TASK TO CARRY OUT →
Every line of the records below that holds the word "values" belongs in the answer.

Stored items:
Simulation summary

| formula | case | method | remark | result |
|---|---|---|---|---|
| the aqueous cleavage of the Si-Si bond of SiH-Si across the dimer of a nine-atom cage cut from Si(100) and capped with H (a cluster model of silicon) by HF | 3 further explicit waters, etchant at 1 mol/L, direct path with no adduct | ωB97M-V/C-PCM//B3LYP-D4 | this method missed its lab check; in ωB97M-V/SMD it lies below a neighboring minimum, so is no barrier from that side | Gibbs energy ΔG of transition state 2 (transfer of hydrogen) relative to the infinitely separated reactants at 25 °C 92.0 kJ mol⁻¹ |
| the aqueous cleavage of the Si-O bond of Si(OH)2F-OSiH3 (a cluster model of SiO2) by water (helped by HF) | 3 further explicit waters, etchant at 1 mol/L, associative path | ωB97M-V/SMD//B3LYP-D4 | this method missed its lab check; in ωB97M-V/SMD it lies below a neighboring minimum, so is no barrier from that side | Gibbs energy ΔG of transition state 2 (transfer of hydrogen) relative to the infinitely separated reactants at 25 °C 57.7 kJ mol⁻¹ |
| HF-induced splitting of the Si–N bond in a water-solvated silicon nitride cluster (Si(NHSiH$_{3}$)$_{2}$F-NHSiH$_{3}$) | 3 added explicit waters, c(etchant) = 1 mol/L, along the associative path | PBE0-D3(BJ)/SMD//B3LYP-D4 | this method missed its lab check; in ωB97M-V/SMD it lies below a neighboring minimum, so is no barrier from that side | Gibbs energy ΔG of transition state 2 (transfer of hydrogen) relative to the infinitely separated reactants at 25 °C 27.1 kJ mol⁻¹ |
| cleavage of the Ge–O bond by H$_{3}$PO$_{4}$ in water for the GeH$_{2}$(SiH$_{3}$)-OH cluster model of SiGe | 3 added explicit waters, c(etchant) = 1 mol/L, along the associative path | LC-ωPBE-D3(BJ)/SMD//B3LYP-D4 | this method missed its lab check; no saddle was found, so a constrained structure stands in for it | Gibbs free energy change ΔG on going from the separated reactants to the second TS (Ge–O scission) at 25 °C 14.4 kJ mol⁻¹ |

* Mg2FeAl3S8 (space group Imm2): DFT (r2SCAN) computed least direct gap 1.08 eV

amorphous InGaZnO4 with a low mass density of 5.24 g cm⁻³, O atom (bonded to 1 In and 2 Ga at 1.85 to 2.18 Å), defect-free, melt-quenched sample 4; r²SCAN with semicore states (remark: such values missed their lab check; a learned potential made the glass); ¹⁷O quadrupolar coupling constant C_Q 6.18 MHz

formula & functional & remark & result \\
\hline
4H-SiC with an amorphous NdN0.39O0.91 overlayer & r²SCAN with hybrid band edges & a learned potential made the glass; 4f levels left out & valence band step from NdN0.39O0.91 to 4H-SiC 0.248 eV \\
In0.0625Al0.625Ga0.3125P/Al0.5625Ga0.4375P on GaAs0.125P0.875(001) & HSE06 + SOC & - & conduction band step from In0.0625Al0.625Ga0.3125P to Al0.5625Ga0.4375P 0.035 eV; valence band step from Al0.5625Ga0.4375P to In0.0625Al0.625Ga0.3125P -0.014 eV; computed E_g(In0.0625Al0.625Ga0.3125P) 2.195 eV; computed E_g(Al0.5625Ga0.4375P) 2.216 eV \\
tetragonal Mo2N(001)/cubic LiI(100) interface & r²SCAN+rVV10 & this method failed a lab check: work of separation & work per unit area to separate the interface into two free surfaces 0.62 J/m² \\
rhombohedral KSmS2(0001)/tetragonal Ag2BaGeS4(100) interface & r²SCAN+rVV10 & - & work per unit area to separate the interface into two free surfaces 0.23 J/m²; shortest interfacial contact distance 3.29 Å; interface dipole Δ -1.95 eV \\
cubic PtP2(100)/cubic Cu3NbS4(100) interface & r²SCAN+rVV10 & - & shortest interfacial contact distance 2.48 Å \\
amorphous Zn0.8Zr0.2O1.2 on GaN & DFT (r2SCAN) & a learned potential made the glass & gate dielectric density 5.389 g/cc; insulator ε_∞ 4.108 \\
HfCo2 on GaN(000-1) & r²SCAN with HSE06 band edges & this method failed its lab check & n-type Schottky barrier 1.07 eV; p-type Schottky barrier 2.09 eV \\
amorphous HfO2 with a crystalline Nb3ScC4 metal gate, with 2 interfacial O atoms per nm² & r²SCAN with HSE06 band edges & a learned potential made the glass; doubtful & p-type Schottky barrier 4.214 eV \\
Computed values

Ag₂Au (space group P6̄2m, #189) by r2SCAN-L → average DOS within approximately ±0.4 eV of the Fermi level 0.267 states/eV per atom
ZrMoO5 (space group C2/c) by GGA-PBEsol → average volume per atom 17.3 Å3/atom
TaP (space group I41md), neutral Ta interstitial, 36-atom cell, Ta-rich by LDA (remark: doubtful: it includes the strain energy of another functional's geometry) → energy of formation 5.75 eV
B₂C₈CuN₈, neutral carbon vacancy (site 1 of 3) in a sheet, 19-atom cell, from the pure elements by MACE-MPA-0 (machine-learned potential) → energy of formation 1.58 eV
Ag₈Ba₃Ga₃ (space group P1̄, #2), lanthanum substituting for barium (17-fold site), 1 in 6 by MS-PBEl → average DOS within approximately ±0.4 eV of the Fermi level 0.483 states/eV per atom
C₃Cu₂S₃ (space group P1̄, #2), aluminum substituting for carbon (site 1 of 3), 1 in 12 by PET-OMAD-S (machine-learned potential) → energy of substitution 0.24 eV
Bi3SbSeTe5 (space group Imm2) by OFR2 → average DOS within approximately ±0.4 eV of the Fermi level 0.591 states/eV per atom
Ti2Mo (space group I4/mmm), (001) surface, 9.4 Å film by LDA → work function Φ 3.70 eV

RESPONSE TO THIS TASK →
amorphous InGaZnO4 with a low mass density of 5.24 g cm⁻³, O atom (bonded to 1 In and 2 Ga at 1.85 to 2.18 Å), defect-free, melt-quenched sample 4; r²SCAN with semicore states (remark: such values missed their lab check; a learned potential made the glass); ¹⁷O quadrupolar coupling constant C_Q 6.18 MHz
Computed values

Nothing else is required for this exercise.